- How to complete this task
Using the data below, return all lines in which "consisting" appears.

- The input
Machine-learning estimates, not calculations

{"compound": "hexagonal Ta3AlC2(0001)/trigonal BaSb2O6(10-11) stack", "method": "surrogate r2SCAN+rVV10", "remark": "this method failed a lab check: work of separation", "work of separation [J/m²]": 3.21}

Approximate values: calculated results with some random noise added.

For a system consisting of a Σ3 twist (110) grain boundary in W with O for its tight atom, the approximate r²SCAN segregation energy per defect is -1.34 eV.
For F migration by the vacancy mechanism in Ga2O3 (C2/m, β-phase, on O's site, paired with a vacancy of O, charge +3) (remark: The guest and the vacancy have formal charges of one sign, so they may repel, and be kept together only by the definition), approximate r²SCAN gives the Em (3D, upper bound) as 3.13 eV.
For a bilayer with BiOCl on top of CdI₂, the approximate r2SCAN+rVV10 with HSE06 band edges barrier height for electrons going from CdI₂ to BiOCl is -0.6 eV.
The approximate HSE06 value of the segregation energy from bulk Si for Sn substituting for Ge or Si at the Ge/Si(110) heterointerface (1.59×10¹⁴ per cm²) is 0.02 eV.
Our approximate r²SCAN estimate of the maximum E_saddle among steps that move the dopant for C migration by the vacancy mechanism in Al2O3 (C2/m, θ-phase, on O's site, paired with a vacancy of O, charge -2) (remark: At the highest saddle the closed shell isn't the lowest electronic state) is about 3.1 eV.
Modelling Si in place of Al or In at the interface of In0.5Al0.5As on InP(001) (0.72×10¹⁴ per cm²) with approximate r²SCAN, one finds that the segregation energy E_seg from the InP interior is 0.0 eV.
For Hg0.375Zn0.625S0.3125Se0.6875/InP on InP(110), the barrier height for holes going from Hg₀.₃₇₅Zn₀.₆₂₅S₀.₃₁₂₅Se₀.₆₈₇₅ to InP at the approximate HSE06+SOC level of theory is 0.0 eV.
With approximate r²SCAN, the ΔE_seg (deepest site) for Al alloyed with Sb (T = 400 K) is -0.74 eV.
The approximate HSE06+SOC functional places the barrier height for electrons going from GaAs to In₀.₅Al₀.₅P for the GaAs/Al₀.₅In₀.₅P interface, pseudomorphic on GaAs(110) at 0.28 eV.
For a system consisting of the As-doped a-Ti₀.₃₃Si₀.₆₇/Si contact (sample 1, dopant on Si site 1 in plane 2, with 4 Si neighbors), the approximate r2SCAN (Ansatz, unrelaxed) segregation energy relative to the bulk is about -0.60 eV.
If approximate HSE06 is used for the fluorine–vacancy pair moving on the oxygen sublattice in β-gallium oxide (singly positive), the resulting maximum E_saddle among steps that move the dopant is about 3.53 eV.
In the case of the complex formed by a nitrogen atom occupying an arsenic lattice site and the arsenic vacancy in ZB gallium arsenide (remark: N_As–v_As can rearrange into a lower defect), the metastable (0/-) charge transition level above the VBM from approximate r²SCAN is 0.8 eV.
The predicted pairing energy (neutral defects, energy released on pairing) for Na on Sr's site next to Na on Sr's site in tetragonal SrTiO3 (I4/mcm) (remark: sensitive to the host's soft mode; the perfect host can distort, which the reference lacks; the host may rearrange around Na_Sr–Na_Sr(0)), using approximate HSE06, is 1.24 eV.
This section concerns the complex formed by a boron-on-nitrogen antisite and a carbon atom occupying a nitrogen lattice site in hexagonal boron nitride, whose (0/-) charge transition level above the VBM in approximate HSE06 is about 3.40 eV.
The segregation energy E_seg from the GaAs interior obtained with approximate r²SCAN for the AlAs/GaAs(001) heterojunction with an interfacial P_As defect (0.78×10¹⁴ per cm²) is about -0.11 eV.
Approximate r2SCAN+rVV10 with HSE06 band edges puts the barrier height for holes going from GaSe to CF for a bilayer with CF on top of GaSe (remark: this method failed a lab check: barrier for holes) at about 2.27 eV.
==
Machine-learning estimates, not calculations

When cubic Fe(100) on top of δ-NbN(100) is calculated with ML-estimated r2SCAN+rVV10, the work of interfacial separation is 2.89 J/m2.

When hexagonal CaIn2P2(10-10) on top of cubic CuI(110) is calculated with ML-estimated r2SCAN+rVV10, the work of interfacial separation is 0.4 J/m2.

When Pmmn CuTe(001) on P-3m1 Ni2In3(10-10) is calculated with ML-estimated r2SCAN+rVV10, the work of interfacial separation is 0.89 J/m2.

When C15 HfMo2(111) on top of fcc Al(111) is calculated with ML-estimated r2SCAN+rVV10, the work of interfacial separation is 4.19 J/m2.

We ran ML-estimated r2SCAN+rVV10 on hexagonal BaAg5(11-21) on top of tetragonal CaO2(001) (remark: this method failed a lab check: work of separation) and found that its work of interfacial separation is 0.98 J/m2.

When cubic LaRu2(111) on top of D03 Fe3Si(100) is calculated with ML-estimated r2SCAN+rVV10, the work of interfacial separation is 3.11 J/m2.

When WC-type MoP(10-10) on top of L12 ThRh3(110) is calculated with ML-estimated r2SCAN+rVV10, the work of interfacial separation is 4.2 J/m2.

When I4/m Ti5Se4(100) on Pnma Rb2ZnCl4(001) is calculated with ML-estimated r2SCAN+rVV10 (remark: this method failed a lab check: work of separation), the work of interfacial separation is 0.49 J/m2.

- Your response
For a system consisting of a Σ3 twist (110) grain boundary in W with O for its tight atom, the approximate r²SCAN segregation energy per defect is -1.34 eV.
For a system consisting of the As-doped a-Ti₀.₃₃Si₀.₆₇/Si contact (sample 1, dopant on Si site 1 in plane 2, with 4 Si neighbors), the approximate r2SCAN (Ansatz, unrelaxed) segregation energy relative to the bulk is about -0.60 eV.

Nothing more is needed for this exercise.